ASSIGNMENT:
Find each line below that includes "complex", then copy it.

DATASET SECTION:
{"formula": "scandium trialuminide", "case": "{100}-microfaceted close-packed step (A step) on the (111) surface, L12 structure, unreconstructed, one layer high, from the vicinal (223) surface with terraces 11.6 Å wide, second lowest-energy edge termination in PBEsol at midway chemical potentials, whose least coordinated atom is Al with 7 neighbours, with 0.33 fewer Sc atoms per period than the crystal and its terraces would have", "xc": "RPBE on rescaled PBEsol geometries", "remark": "the same calculation in r2SCAN+rVV10 missed its lab check", "step formation energy per period (chemical potentials midway between the pure elements' limits) [meV]": 751, "step formation energy per length (chemical potentials midway between the pure elements' limits) [meV/Å]": 128.4, "step formation energy per period (Al-rich, at pure Al's chemical potential) [meV]": 462, "step formation energy per period (Sc-rich, at pure Sc's chemical potential) [meV]": 1041}
{"formula": "RhCl(PF3)2···HCOOH precursor complex on the gas-phase protolysis pathway to Rh(HCOO)(PF3)2 + HCl", "case": "singlet", "xc": "ωB97X-D3(BJ)", "Rh-Cl distance (bond that the reaction breaks) [Å]": 2.36, "Rh-Cl Mayer bond order (bond that the reaction breaks)": 0.63, "H-O distance (bond that the reaction breaks) [Å]": 1.01, "H-O Mayer bond order (bond that the reaction breaks)": 0.83, "Rh-O distance (bond that the reaction forms) [Å]": 2.15, "Rh-O Mayer bond order (bond that the reaction forms)": 0.25}
{"formula": "Au2InGa2", "sg": "P63/mmc", "case": "(11-20) top surface, current in that plane and perpendicular to [1-100], single crystal with fully diffuse surfaces", "xc": "r2SCAN + a Boltzmann size-effect model", "remark": "not checked against measurements; its bulk resistivity comes from a calculation that missed its lab check", "thin-film resistivity at 295 K (5 nm thick) [μΩ cm]": 48.5, "thin-film resistivity at 295 K (10 nm thick) [μΩ cm]": 34.7, "thin-film resistivity at 295 K (20 nm thick) [μΩ cm]": 27.4}
{"formula": "argutite (germanium dioxide)", "case": "As(Ge)–F(O) complex, in its lowest form at each charge", "xc": "r2SCAN", "remark": "the pair may not be bound; not checked against measurements", "lowest principal value of the elastic dipole (positive if it expands the crystal) (charge +2, Fermi level at the valence band top) [eV]": 1.2, "middle principal value of the elastic dipole (positive if it expands the crystal) (charge +2, Fermi level at the valence band top) [eV]": 1.4, "highest principal value of the elastic dipole (positive if it expands the crystal) (charge +2, Fermi level at the valence band top) [eV]": 8.2}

TASK RESULT:
{"formula": "RhCl(PF3)2···HCOOH precursor complex on the gas-phase protolysis pathway to Rh(HCOO)(PF3)2 + HCl", "case": "singlet", "xc": "ωB97X-D3(BJ)", "Rh-Cl distance (bond that the reaction breaks) [Å]": 2.36, "Rh-Cl Mayer bond order (bond that the reaction breaks)": 0.63, "H-O distance (bond that the reaction breaks) [Å]": 1.01, "H-O Mayer bond order (bond that the reaction breaks)": 0.83, "Rh-O distance (bond that the reaction forms) [Å]": 2.15, "Rh-O Mayer bond order (bond that the reaction forms)": 0.25}
{"formula": "argutite (germanium dioxide)", "case": "As(Ge)–F(O) complex, in its lowest form at each charge", "xc": "r2SCAN", "remark": "the pair may not be bound; not checked against measurements", "lowest principal value of the elastic dipole (positive if it expands the crystal) (charge +2, Fermi level at the valence band top) [eV]": 1.2, "middle principal value of the elastic dipole (positive if it expands the crystal) (charge +2, Fermi level at the valence band top) [eV]": 1.4, "highest principal value of the elastic dipole (positive if it expands the crystal) (charge +2, Fermi level at the valence band top) [eV]": 8.2}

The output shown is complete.